== Task details ==
Restate word for word the lines of the records below, starting at the line that contains "We ran ML-PBEsol" and ending at the line that contains "constant is 14.7.", with both of those lines included and nothing else.
Material provided: Begin
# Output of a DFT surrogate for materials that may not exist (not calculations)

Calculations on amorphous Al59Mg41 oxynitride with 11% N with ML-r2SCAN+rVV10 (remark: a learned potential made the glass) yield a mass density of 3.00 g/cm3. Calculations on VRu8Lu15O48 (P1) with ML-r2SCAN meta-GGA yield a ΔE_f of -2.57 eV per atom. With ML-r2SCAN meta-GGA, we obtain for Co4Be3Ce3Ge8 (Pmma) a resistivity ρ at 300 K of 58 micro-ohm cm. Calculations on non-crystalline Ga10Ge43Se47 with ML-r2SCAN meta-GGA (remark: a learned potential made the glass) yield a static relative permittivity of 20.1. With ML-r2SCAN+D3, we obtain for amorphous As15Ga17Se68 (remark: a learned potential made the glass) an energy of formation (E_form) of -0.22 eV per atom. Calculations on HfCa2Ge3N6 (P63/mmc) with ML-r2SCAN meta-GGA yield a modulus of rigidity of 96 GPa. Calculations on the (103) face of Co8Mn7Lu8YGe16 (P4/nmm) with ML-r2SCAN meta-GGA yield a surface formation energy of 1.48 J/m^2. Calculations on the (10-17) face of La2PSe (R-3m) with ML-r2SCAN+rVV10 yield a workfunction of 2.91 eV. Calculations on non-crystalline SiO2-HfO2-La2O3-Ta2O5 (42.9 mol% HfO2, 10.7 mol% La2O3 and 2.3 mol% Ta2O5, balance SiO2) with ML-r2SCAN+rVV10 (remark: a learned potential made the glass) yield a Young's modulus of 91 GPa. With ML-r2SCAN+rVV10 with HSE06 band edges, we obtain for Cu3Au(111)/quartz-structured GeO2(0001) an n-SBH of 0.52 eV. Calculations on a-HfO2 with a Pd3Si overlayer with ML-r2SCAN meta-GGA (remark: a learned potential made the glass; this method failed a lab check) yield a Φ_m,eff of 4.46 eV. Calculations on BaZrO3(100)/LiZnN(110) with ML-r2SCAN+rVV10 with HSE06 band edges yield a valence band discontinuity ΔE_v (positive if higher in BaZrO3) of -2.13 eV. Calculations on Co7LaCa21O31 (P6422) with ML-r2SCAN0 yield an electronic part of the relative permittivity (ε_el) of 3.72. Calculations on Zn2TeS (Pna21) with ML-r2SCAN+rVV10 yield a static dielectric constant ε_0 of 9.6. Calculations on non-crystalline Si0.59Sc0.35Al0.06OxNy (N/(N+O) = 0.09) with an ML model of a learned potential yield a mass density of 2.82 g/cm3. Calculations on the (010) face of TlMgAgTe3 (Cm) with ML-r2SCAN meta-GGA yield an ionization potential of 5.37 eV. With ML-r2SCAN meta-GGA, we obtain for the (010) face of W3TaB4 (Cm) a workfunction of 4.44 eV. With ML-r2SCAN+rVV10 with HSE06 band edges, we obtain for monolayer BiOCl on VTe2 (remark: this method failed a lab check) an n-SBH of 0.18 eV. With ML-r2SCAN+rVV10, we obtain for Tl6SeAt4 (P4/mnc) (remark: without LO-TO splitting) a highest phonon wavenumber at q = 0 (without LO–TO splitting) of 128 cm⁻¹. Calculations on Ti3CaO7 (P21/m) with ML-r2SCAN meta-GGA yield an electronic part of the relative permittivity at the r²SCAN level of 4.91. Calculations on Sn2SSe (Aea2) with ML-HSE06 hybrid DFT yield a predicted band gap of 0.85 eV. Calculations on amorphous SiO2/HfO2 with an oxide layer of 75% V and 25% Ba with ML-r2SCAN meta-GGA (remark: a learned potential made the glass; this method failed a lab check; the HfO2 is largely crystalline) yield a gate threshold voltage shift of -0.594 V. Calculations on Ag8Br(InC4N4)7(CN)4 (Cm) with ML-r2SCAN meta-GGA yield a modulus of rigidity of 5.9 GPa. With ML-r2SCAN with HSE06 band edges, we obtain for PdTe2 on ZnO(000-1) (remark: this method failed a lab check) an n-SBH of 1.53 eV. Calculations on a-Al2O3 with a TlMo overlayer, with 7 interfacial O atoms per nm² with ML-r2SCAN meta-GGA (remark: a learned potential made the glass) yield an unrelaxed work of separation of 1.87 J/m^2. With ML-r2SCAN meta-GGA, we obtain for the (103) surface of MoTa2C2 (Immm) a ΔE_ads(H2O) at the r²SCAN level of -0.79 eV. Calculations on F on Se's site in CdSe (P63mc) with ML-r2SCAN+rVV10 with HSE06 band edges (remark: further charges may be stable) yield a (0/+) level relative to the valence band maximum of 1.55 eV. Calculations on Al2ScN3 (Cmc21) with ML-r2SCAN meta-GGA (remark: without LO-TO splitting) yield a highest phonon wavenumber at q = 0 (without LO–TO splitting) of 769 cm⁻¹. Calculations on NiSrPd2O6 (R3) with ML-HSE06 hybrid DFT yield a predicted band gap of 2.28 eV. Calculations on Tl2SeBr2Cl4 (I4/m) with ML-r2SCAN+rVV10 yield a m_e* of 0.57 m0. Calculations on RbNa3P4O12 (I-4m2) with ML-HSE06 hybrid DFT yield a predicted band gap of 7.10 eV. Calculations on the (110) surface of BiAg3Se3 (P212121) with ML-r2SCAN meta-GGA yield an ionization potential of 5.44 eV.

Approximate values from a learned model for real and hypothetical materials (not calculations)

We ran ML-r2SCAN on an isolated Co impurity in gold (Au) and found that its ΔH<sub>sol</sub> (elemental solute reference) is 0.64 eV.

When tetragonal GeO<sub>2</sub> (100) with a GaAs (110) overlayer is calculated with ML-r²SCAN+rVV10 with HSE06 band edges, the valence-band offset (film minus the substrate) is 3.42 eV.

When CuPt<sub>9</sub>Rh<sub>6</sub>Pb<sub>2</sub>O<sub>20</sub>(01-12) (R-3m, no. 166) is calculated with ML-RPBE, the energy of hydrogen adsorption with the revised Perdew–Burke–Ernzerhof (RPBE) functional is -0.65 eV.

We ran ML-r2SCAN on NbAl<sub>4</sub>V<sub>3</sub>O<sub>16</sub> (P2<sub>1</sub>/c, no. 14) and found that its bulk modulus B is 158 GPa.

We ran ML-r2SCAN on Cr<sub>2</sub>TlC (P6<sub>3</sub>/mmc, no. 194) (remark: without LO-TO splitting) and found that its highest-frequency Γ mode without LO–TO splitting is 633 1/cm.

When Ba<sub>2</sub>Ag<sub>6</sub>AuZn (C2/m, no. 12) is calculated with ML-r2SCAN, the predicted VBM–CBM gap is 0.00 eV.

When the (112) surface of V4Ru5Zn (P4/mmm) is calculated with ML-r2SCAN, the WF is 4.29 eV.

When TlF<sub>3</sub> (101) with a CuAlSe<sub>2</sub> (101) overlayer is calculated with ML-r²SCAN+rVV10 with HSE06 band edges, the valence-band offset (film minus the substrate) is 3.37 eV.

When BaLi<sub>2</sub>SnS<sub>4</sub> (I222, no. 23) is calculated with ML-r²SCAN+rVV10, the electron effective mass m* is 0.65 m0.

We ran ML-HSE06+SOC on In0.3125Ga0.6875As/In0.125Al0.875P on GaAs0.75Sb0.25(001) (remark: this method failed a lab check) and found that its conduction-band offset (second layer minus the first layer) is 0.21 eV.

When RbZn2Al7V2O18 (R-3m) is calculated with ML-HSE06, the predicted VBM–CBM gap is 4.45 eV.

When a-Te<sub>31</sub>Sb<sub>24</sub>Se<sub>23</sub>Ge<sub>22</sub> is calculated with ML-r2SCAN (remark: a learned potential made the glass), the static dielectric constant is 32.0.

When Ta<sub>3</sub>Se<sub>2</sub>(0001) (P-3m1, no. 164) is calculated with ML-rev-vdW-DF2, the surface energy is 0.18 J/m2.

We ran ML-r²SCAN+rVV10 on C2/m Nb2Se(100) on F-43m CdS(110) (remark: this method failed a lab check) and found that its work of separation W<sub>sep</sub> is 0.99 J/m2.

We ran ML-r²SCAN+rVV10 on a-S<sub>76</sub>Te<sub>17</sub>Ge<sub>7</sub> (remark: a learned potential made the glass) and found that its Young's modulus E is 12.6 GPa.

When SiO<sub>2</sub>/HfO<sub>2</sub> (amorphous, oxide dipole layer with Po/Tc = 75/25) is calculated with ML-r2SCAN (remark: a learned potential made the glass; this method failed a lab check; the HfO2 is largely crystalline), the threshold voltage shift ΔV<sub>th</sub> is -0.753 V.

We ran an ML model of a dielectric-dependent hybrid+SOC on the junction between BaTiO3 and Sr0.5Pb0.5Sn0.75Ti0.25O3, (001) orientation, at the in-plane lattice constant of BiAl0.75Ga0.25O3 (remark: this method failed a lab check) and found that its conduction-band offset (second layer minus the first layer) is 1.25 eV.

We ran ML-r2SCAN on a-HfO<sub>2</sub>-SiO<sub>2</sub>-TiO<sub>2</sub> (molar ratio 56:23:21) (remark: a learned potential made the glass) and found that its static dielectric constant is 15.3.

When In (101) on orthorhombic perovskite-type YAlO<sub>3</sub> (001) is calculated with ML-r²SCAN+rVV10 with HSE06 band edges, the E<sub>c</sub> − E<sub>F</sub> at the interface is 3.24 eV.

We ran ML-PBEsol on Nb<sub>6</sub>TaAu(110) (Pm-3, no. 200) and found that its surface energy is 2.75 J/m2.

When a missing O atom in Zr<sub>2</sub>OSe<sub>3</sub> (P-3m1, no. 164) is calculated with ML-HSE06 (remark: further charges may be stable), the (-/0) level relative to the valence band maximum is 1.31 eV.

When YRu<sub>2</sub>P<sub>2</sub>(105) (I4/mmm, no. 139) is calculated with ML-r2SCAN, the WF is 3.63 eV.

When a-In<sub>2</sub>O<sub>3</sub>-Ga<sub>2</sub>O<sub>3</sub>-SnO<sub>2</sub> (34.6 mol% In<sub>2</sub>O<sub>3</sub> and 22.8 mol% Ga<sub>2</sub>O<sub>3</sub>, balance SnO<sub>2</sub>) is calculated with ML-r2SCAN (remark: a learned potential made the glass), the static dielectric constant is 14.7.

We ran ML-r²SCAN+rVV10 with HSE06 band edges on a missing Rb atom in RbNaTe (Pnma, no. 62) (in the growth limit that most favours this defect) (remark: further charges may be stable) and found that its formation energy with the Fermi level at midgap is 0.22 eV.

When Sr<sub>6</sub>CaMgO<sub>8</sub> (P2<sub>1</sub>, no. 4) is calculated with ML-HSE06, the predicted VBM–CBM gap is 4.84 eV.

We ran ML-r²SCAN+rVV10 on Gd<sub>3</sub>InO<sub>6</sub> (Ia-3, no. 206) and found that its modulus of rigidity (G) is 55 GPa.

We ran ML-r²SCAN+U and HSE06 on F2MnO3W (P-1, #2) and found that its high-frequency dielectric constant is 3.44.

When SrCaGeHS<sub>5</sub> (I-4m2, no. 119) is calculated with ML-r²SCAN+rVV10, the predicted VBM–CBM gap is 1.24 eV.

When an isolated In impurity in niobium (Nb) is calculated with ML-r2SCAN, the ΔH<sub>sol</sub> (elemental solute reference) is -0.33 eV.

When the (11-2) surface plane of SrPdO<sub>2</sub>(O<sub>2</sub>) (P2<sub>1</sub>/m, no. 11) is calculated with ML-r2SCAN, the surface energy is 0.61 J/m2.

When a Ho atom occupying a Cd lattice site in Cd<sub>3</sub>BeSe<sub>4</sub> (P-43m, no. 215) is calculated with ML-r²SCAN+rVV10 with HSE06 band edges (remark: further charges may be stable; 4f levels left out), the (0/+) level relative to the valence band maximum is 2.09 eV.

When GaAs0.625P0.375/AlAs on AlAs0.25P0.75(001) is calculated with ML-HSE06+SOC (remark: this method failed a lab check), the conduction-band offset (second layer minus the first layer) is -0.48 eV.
Material provided: End
Material provided: Begin
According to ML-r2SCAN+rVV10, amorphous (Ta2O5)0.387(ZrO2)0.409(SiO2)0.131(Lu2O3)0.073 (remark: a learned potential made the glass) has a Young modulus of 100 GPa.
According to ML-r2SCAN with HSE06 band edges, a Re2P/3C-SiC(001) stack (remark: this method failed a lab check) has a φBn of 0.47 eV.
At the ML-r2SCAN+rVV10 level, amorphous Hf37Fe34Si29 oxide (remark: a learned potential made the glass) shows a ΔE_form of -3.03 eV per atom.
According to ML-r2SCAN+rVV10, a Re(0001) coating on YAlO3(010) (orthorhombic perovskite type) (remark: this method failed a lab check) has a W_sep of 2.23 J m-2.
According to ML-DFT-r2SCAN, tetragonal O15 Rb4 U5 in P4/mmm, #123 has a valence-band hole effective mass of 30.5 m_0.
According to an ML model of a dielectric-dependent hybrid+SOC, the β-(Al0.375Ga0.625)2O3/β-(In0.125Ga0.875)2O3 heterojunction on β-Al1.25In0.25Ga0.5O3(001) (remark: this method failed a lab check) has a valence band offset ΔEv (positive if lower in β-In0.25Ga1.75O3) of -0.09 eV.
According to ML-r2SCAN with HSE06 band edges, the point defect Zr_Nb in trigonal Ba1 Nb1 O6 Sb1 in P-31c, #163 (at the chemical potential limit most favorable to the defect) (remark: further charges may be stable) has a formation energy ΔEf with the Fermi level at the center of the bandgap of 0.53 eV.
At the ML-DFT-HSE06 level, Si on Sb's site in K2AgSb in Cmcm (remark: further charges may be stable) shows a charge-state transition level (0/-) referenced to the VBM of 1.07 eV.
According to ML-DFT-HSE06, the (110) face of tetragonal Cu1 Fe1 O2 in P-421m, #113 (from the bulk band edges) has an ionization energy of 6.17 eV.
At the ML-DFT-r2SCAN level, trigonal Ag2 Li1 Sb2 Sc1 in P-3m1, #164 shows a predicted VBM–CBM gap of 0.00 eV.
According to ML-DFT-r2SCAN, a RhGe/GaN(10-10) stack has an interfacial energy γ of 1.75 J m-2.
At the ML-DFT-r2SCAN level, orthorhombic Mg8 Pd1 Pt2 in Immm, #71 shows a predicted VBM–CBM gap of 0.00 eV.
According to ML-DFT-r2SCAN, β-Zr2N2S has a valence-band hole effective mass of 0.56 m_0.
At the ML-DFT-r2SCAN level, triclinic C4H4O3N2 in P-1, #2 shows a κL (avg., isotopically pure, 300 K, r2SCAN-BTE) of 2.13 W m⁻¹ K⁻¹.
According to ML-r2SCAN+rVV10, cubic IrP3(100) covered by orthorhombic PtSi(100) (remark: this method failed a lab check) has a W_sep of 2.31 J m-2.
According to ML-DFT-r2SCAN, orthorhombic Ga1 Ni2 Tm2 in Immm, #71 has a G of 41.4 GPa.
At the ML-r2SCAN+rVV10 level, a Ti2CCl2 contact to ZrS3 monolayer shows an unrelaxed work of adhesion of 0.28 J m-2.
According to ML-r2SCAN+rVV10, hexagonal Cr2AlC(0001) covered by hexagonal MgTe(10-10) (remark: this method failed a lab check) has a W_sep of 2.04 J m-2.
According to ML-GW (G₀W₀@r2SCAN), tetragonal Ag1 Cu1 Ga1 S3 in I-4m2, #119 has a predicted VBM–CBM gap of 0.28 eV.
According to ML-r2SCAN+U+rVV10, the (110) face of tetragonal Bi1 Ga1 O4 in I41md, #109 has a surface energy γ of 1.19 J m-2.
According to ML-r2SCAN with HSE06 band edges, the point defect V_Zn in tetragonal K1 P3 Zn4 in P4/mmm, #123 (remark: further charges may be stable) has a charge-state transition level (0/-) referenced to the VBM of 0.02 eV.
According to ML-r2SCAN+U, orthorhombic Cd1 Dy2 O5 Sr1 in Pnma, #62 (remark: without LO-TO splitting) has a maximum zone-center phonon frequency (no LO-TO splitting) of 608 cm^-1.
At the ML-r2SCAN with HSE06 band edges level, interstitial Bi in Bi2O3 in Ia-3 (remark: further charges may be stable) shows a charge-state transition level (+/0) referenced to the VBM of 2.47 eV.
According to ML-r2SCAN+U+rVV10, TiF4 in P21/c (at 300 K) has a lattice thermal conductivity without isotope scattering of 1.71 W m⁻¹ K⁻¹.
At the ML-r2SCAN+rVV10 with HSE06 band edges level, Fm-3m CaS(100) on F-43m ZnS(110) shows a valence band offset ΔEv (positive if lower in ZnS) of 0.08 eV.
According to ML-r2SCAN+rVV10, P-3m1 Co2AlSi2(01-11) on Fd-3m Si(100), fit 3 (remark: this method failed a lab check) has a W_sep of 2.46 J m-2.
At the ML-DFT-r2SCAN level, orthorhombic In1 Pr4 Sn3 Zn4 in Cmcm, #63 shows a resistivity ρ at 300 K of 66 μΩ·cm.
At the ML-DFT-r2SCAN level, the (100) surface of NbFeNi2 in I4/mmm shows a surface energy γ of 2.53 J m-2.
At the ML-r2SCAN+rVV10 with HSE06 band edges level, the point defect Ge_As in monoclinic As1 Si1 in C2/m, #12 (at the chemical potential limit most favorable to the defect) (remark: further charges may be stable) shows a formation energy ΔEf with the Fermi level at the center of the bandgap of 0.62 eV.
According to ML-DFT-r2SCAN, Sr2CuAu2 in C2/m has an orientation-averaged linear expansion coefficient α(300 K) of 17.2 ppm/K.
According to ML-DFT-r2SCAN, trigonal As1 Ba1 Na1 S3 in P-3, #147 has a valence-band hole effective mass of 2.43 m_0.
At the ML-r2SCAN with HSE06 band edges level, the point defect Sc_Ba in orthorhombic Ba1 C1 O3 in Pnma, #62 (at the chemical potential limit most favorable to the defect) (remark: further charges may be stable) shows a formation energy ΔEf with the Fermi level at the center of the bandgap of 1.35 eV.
Material provided: End
Material provided: Begin
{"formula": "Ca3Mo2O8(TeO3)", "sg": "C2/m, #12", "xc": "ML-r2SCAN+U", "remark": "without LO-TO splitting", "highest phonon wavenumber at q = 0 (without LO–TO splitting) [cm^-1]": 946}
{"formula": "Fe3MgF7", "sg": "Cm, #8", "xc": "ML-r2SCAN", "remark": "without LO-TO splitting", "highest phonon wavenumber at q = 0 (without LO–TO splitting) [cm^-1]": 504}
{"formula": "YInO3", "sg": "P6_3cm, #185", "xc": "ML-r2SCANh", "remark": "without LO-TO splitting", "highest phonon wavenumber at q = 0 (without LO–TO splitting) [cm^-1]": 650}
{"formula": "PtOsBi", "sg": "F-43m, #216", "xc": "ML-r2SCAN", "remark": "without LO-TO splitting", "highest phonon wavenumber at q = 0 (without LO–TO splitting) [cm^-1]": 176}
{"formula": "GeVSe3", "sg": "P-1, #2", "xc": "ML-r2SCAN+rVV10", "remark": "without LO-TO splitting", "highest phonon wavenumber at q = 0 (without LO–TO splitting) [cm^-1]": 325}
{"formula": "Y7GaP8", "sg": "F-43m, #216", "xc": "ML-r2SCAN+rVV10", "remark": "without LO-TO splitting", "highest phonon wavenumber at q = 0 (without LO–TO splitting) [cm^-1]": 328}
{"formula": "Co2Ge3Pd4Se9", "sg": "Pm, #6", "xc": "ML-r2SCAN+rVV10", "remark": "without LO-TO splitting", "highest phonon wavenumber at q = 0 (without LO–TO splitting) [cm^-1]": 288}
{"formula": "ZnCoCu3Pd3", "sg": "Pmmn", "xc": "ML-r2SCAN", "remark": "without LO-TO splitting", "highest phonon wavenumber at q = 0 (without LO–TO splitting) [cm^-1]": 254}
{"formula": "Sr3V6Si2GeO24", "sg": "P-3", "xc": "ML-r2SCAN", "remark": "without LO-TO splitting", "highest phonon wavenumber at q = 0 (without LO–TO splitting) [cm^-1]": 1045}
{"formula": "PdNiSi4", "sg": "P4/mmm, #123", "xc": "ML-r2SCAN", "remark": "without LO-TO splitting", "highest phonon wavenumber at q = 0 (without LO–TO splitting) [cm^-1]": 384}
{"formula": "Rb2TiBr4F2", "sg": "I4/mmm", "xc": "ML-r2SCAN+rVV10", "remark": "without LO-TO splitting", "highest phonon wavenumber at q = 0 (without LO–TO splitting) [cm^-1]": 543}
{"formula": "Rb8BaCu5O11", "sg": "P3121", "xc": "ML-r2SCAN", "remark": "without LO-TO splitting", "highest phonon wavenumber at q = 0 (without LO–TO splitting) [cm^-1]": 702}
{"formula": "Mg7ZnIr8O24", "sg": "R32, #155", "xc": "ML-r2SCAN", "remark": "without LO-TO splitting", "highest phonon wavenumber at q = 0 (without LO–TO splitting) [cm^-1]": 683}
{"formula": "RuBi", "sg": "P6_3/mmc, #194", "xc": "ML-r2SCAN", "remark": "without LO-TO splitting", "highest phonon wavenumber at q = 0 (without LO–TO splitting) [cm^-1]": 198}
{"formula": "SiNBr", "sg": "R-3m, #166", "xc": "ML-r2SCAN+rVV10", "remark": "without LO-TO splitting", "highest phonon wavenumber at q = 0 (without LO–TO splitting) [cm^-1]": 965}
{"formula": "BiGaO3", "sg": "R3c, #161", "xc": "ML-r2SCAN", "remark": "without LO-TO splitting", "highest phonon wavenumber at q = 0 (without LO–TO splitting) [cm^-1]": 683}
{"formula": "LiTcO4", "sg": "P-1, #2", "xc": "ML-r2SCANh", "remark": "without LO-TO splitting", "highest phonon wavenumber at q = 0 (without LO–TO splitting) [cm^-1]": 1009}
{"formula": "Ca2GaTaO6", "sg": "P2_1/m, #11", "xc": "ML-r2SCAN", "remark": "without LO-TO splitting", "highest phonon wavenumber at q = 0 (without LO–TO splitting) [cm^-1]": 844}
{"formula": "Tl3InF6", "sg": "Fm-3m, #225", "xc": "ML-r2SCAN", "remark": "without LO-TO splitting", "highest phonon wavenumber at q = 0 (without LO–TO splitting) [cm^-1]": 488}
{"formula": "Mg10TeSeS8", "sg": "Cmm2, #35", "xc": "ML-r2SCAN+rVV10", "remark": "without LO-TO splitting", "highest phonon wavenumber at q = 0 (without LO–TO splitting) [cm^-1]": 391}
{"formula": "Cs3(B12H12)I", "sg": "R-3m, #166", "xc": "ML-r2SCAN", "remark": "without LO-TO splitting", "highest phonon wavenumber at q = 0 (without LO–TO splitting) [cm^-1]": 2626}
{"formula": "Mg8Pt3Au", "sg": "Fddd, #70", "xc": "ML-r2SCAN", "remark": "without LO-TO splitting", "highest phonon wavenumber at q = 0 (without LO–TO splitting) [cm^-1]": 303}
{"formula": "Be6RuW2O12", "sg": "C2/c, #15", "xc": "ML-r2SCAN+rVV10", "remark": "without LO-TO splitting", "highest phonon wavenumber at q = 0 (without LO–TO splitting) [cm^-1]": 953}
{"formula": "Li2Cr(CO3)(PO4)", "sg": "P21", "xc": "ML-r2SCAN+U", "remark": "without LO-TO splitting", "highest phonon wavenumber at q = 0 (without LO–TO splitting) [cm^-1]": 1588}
Material provided: End
== Result for this exercise ==
We ran ML-PBEsol on Nb<sub>6</sub>TaAu(110) (Pm-3, no. 200) and found that its surface energy is 2.75 J/m2.

When a missing O atom in Zr<sub>2</sub>OSe<sub>3</sub> (P-3m1, no. 164) is calculated with ML-HSE06 (remark: further charges may be stable), the (-/0) level relative to the valence band maximum is 1.31 eV.

When YRu<sub>2</sub>P<sub>2</sub>(105) (I4/mmm, no. 139) is calculated with ML-r2SCAN, the WF is 3.63 eV.

When a-In<sub>2</sub>O<sub>3</sub>-Ga<sub>2</sub>O<sub>3</sub>-SnO<sub>2</sub> (34.6 mol% In<sub>2</sub>O<sub>3</sub> and 22.8 mol% Ga<sub>2</sub>O<sub>3</sub>, balance SnO<sub>2</sub>) is calculated with ML-r2SCAN (remark: a learned potential made the glass), the static dielectric constant is 14.7.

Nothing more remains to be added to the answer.